## Task prompt
For the entries below, the result should be an exact transcription of the lines from the one with "When SnSiSe3 (Cm)" up to and including the one with "When Ca4Te3Se (No.", and only those.

## Excerpted records
# A fitted model's guesses for materials that may not exist (not calculations)

We ran ML-DFT-r2SCAN on a (311)-oriented Cu1 Ge2 Li1 surface (Fd-3m, cubic) and found that its work function is 3.98 eV.

When a hexagonal AgCoO2(10-12)/tetragonal CuInS2(101) junction is calculated with ML-r2SCAN+rVV10 (remark: this method failed a lab check), the work of separation is 1.42 J/m².

We ran ML-r2SCAN+rVV10 on a (01-15)-oriented Ba2 K3 P1 surface (R-3m, rhombohedral) and found that its work function is 2.21 eV.

We ran ML-r2SCAN with HSE06 band edges on MoNi3/InAs(001) (remark: this method failed a lab check) and found that its electron barrier is -0.33 eV.

When Cr1 Cu6 (Cmcm, orthorhombic) is calculated with ML-DFT-r2SCAN, the mean linear thermal expansion at 300 K is 15.4 ppm/K.

We ran ML-DFT-r2SCAN on Ca1 Cu2 In2 Ni1 Rh3 (P4/mmm, tetragonal) and found that its predicted band gap is 0.00 eV.

We ran ML-HSE06 on a learned potential's paths on interstitial phosphorus diffusion in Fe4 P12 Sr1 (Im-3, cubic) (ion charge: 2, path: the easiest) and found that its migration barrier is 1.16 eV.

We ran ML-DFT-r2SCAN on Fe1 In1 Mg2 (P4/mmm, tetragonal) and found that its phonon-limited resistivity at 300 K is 19.5 μΩ cm.

We ran ML-DFT-r2SCAN on Ac1 La7 Ni4 Ru4 (P4/mmm, tetragonal) and found that its phonon-limited resistivity at 300 K is 52 μΩ cm.

We ran ML-DFT-r2SCAN on ordered LiTa0.125Nb0.875O3 (R3, rhombohedral) and found that its hole mass is 4.7 m_e.

We ran ML-DFT-HSE06 on a titanium-on-aluminum substitution in ordered AgAlTe0.5S1.5 (C2, monoclinic) (remark: further charges may be stable) and found that its transition level above valence band (+1/0) is 1.07 eV.

When the Y0.5Bi0.5ScO3/PbTiO3 interface on a (001) Sr0.5Ca0.5Zr0.5Ti0.5O3 substrate is calculated with an ML model of a dielectric-dependent hybrid+SOC (remark: this method failed a lab check), the hole barrier from the first layer into the second is -0.20 eV.

When a bcc Li(100)/C15 ZrW2(100) junction is calculated with ML-r2SCAN+rVV10 (remark: this method failed a lab check), the work of separation is 2.45 J/m².

We ran ML-DFT-r2SCAN on Nb3In/ZnSe(110) and found that its interface energy is 0.60 J/m².

We ran ML-DFT-r2SCAN on Ba1 Mg1 O5 Y2 (Pnma, orthorhombic) and found that its mean linear thermal expansion at 300 K is 10.5 ppm/K.

When As3 Fe2 O18 P3 (Pmmm, orthorhombic) is calculated with ML-r2SCAN+U, the hole mass is 3.9 m_e.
- Ag(110)/single-layer WSSe (S side down) contact: ML-r2SCAN+rVV10 with HSE06 band edges (remark: this method failed a lab check) Schottky barrier to the conduction band 0.29 eV
- monolayer ZrSe2 on Td-WTe2: ML-r2SCAN+rVV10 with HSE06 band edges (remark: this method failed a lab check) Schottky barrier to the conduction band 0.22 eV
- NbC(100)/single-layer α-In2Se3 (tetrahedral In down) contact: ML-r2SCAN+rVV10 with HSE06 band edges (remark: this method failed a lab check) Schottky barrier to the conduction band 0.00 eV
- Tl(0001)/single-layer ZrNCl contact: ML-r2SCAN+rVV10 with HSE06 band edges (remark: this method failed a lab check) Schottky barrier to the conduction band 0.10 eV
- monolayer WSi2N4 on ZrC(100): ML-r2SCAN+rVV10 with HSE06 band edges (remark: this method failed a lab check) Schottky barrier to the conduction band 0.73 eV
- Ag(100)/single-layer GaTe contact: ML-r2SCAN+rVV10 with HSE06 band edges (remark: this method failed a lab check) Schottky barrier to the conduction band 0.45 eV
- monolayer GeS on Ti2CCl2: ML-r2SCAN+rVV10 with HSE06 band edges (remark: this method failed a lab check) Schottky barrier to the conduction band 1.59 eV
- ZrSiTe/single-layer ZrS2 contact: ML-r2SCAN+rVV10 with HSE06 band edges (remark: this method failed a lab check) Schottky barrier to the conduction band 0.29 eV
- monolayer BiOI on Ag(111): ML-r2SCAN+rVV10 with HSE06 band edges (remark: this method failed a lab check) Schottky barrier to the conduction band -0.57 eV
- WSi2(110)/single-layer ZrS2 contact: ML-r2SCAN+rVV10 with HSE06 band edges (remark: this method failed a lab check) Schottky barrier to the conduction band 0.38 eV
- Mo(110)/single-layer ZrS2 contact: ML-r2SCAN+rVV10 with HSE06 band edges (remark: this method failed a lab check) Schottky barrier to the conduction band 0.55 eV
- Ca2N/single-layer antimonene contact: ML-r2SCAN+rVV10 with HSE06 band edges (remark: this method failed a lab check) Schottky barrier to the conduction band 0.63 eV
- Cu(100)/single-layer phosphorene contact: ML-r2SCAN+rVV10 with HSE06 band edges (remark: this method failed a lab check) Schottky barrier to the conduction band 0.42 eV
- ZrSiSe/single-layer SnS2 contact: ML-r2SCAN+rVV10 with HSE06 band edges (remark: this method failed a lab check) Schottky barrier to the conduction band 0.28 eV
- Fe(100)/single-layer PdSe2 contact: ML-r2SCAN+rVV10 with HSE06 band edges (remark: this method failed a lab check) Schottky barrier to the conduction band 1.21 eV
- Au(111)/single-layer WSe2 contact: ML-r2SCAN+rVV10 with HSE06 band edges (remark: this method failed a lab check) Schottky barrier to the conduction band 0.93 eV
Estimates, from a fitted model

Each compound, then its ML-estimated Debye temperature [K]
CdSr2TeS6 = 243
PdCu4Yb = 288
WMn = 368
NiPrGe3 = 303
Tl2Au0.6Ag0.4 = 111
CCr2GdSn2 = 300
RbBi = 111
YPRu = 367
Estimates, from a fitted model

For the model, Cs5NCl2 (#225) gets an ML-estimated unit-cell parameter a of 7.87 Å.
For the model, Co2Ag3 (#225) gets an ML-estimated unit-cell parameter a of 3.220 Å.
For the model, Gd2Tm3Ga3O12 (#230) gets an ML-estimated unit-cell parameter a of 12.21 Å.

A fitted model's guesses for materials that may not exist (not simulated directly).

We ran ML-r2SCAN+rVV10 with HSE06 band edges on Sn(100) on Na2O(110) (antifluorite structure) and found that its n-type SBH is 0.52 eV.
We ran ML-r2SCAN+rVV10 with HSE06 band edges on a film of Bi(0001) on LaScO3(001) (orthorhombic perovskite type) and found that its n-type SBH is 3.11 eV.
We ran ML-r2SCAN+rVV10 with HSE06 band edges on a film of Ag(001) on NaF(001) (rock salt type) and found that its n-type SBH is 3.99 eV.
We ran ML-r2SCAN+rVV10 with HSE06 band edges on a film of Zn(0001) on Sr2TiO4(001) (K2NiF4 type) and found that its n-type SBH is 0.60 eV.
When Cu3Au(111) on Ga2O3(11−20) (corundum structure) is calculated with ML-r2SCAN+rVV10 with HSE06 band edges, the n-type SBH is 0.84 eV.
We ran ML-r2SCAN+rVV10 with HSE06 band edges on Ir(001) on Y2O3(110) (bixbyite structure) and found that its n-type SBH is 2.71 eV.
We ran ML-r2SCAN+rVV10 with HSE06 band edges on Ag(001) on Li2O(111) (antifluorite structure) and found that its n-type SBH is 4.77 eV.
We ran ML-r2SCAN+rVV10 with HSE06 band edges on Ag(111) on BaWO4(101) (scheelite structure) and found that its n-type SBH is 2.99 eV.
We ran ML-r2SCAN+rVV10 with HSE06 band edges on a film of Ti(0001) on BeO(11−20) (wurtzite type) and found that its n-type SBH is 4.50 eV.
When a film of Sn(100) on In2O3(110) (bixbyite structure) is calculated with ML-r2SCAN+rVV10 with HSE06 band edges, the n-type SBH is -0.28 eV.
When a film of Pt(111) on BaF2(111) (fluorite type) is calculated with ML-r2SCAN+rVV10 with HSE06 band edges, the n-type SBH is 4.64 eV.
When a film of In(101) on CaSnO3(001) (orthorhombic perovskite type) is calculated with ML-r2SCAN+rVV10 with HSE06 band edges, the n-type SBH is 0.63 eV.
We ran ML-r2SCAN+rVV10 with HSE06 band edges on a film of Tl(0001) on CuAlO2(01−12) (delafossite type) and found that its n-type SBH is 1.22 eV.
We ran ML-r2SCAN+rVV10 with HSE06 band edges on Pb(111) on SrMoO4(001) (scheelite structure) and found that its n-type SBH is 0.86 eV.
We ran ML-r2SCAN+rVV10 with HSE06 band edges on Pb(001) on MgWO4(010) (wolframite structure) and found that its n-type SBH is 0.79 eV.
We ran ML-r2SCAN+rVV10 with HSE06 band edges on Zn(0001) on Al2SiO5(101) (andalusite structure) and found that its n-type SBH is 2.52 eV.
When CuZn(110) on PbF2(111) (fluorite structure) is calculated with ML-r2SCAN+rVV10 with HSE06 band edges, the n-type SBH is 2.26 eV.
We ran ML-r2SCAN+rVV10 with HSE06 band edges on Al(001) on Y2Si2O7(110) (thortveitite structure) and found that its n-type SBH is 1.82 eV.
When a film of La(111) on BaWO4(101) (scheelite type) is calculated with ML-r2SCAN+rVV10 with HSE06 band edges, the n-type SBH is 1.04 eV.
We ran ML-r2SCAN+rVV10 with HSE06 band edges on Rh(111) on La2SiO5(100) (X1 oxyorthosilicate structure) and found that its n-type SBH is 3.17 eV.
We ran ML-r2SCAN+rVV10 with HSE06 band edges on a film of Cu(001) on NaF(001) (rock salt type) and found that its n-type SBH is 3.98 eV.
When a film of Sb(0001) on AlPO4(10−12) (berlinite type) is calculated with ML-r2SCAN+rVV10 with HSE06 band edges, the n-type SBH is 2.64 eV.
We ran ML-r2SCAN+rVV10 with HSE06 band edges on a film of Os(0001) on Ca-terminated CaTiO3(010) (orthorhombic perovskite type) and found that its n-type SBH is 1.15 eV.
We ran ML-r2SCAN+rVV10 with HSE06 band edges on Cd(0001) on ZrO2(001) (baddeleyite structure) and found that its n-type SBH is 0.91 eV.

Predictions of a model fitted to DFT for real and hypothetical materials.

When La4O4S3 (No. 38) is calculated with ML-r2SCAN, the electronic permittivity by r2SCAN is 5.34.
We ran ML-HSE06 on BaZnSb2O5 (No. 2) and found that its electronic permittivity is 3.81.
We ran ML-HSE06 on Mg3AlN3 (No. 14) and found that its electronic permittivity is 4.51.
When Al5O3N3 (No. 25) is calculated with ML-r2SCAN, the electronic permittivity is 3.34.
We ran ML-r2SCAN+U and HSE06 on MnC2O4·3H2O (No. 54) and found that its electronic permittivity is 2.38.
When Mg3Al4C4S (No. 166) is calculated with ML-r2SCAN, the electronic permittivity is 6.90.
When SnSiSe3 (Cm) is calculated with ML-r2SCAN, the electronic permittivity by r2SCAN is 8.1.
We ran ML-HSE06 on P2NbO7F (Cmmm) and found that its electronic permittivity is 3.02.
We ran ML-HSE06 on Mg2FeWO6 (No. 14) and found that its electronic permittivity is 4.55.
We ran ML-HSE06 on Ca5S2I6 (No. 12) and found that its electronic permittivity is 3.70.
We ran ML-r2SCAN on Ca2AsN3 (No. 12) and found that its electronic permittivity by r2SCAN is 5.30.
When Ca4Te3Se (No. 189) is calculated with ML-r2SCAN, the electronic permittivity by r2SCAN is 5.79.
When Cu2Ta4O11 (No. 14) is calculated with ML-r2SCANh, the electronic permittivity is 5.51.
When MgAlF5·2H2O (No. 74) is calculated with ML-HSE06, the electronic permittivity is 1.94.
When Te20O41 (No. 1) is calculated with ML-r2SCAN, the electronic permittivity is 4.78.
When C5H9NO6S (No. 2) is calculated with ML-r2SCAN, the electronic permittivity by r2SCAN is 2.56.
When Ca3Mo2O7 (No. 9) is calculated with ML-r2SCAN+U and HSE06, the electronic permittivity is 5.15.
When BaAg2SiS4 (I222) is calculated with ML-r2SCAN, the electronic permittivity by r2SCAN is 5.62.
We ran ML-r2SCAN on Ti4As2O11 (No. 15) and found that its electronic permittivity is 5.36.
We ran ML-HSE06 on Ca4Sc6O12Te (P-3c1) and found that its electronic permittivity is 4.33.
We ran ML-HSE06 on Sr2Si (Pnma) and found that its electronic permittivity is 11.5.
When CsRb(BF4)2 (No. 166) is calculated with ML-HSE06, the electronic permittivity is 1.86.
We ran ML-r2SCAN on MnGa2TeSe3 (No. 1) and found that its electronic permittivity by r2SCAN is 6.99.
We ran ML-r2SCAN and r2SCAN+rVV10 on LaYS3 (No. 62) and found that its electronic permittivity is 6.69.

## Solution to the problem
When SnSiSe3 (Cm) is calculated with ML-r2SCAN, the electronic permittivity by r2SCAN is 8.1.
We ran ML-HSE06 on P2NbO7F (Cmmm) and found that its electronic permittivity is 3.02.
We ran ML-HSE06 on Mg2FeWO6 (No. 14) and found that its electronic permittivity is 4.55.
We ran ML-HSE06 on Ca5S2I6 (No. 12) and found that its electronic permittivity is 3.70.
We ran ML-r2SCAN on Ca2AsN3 (No. 12) and found that its electronic permittivity by r2SCAN is 5.30.
When Ca4Te3Se (No. 189) is calculated with ML-r2SCAN, the electronic permittivity by r2SCAN is 5.79.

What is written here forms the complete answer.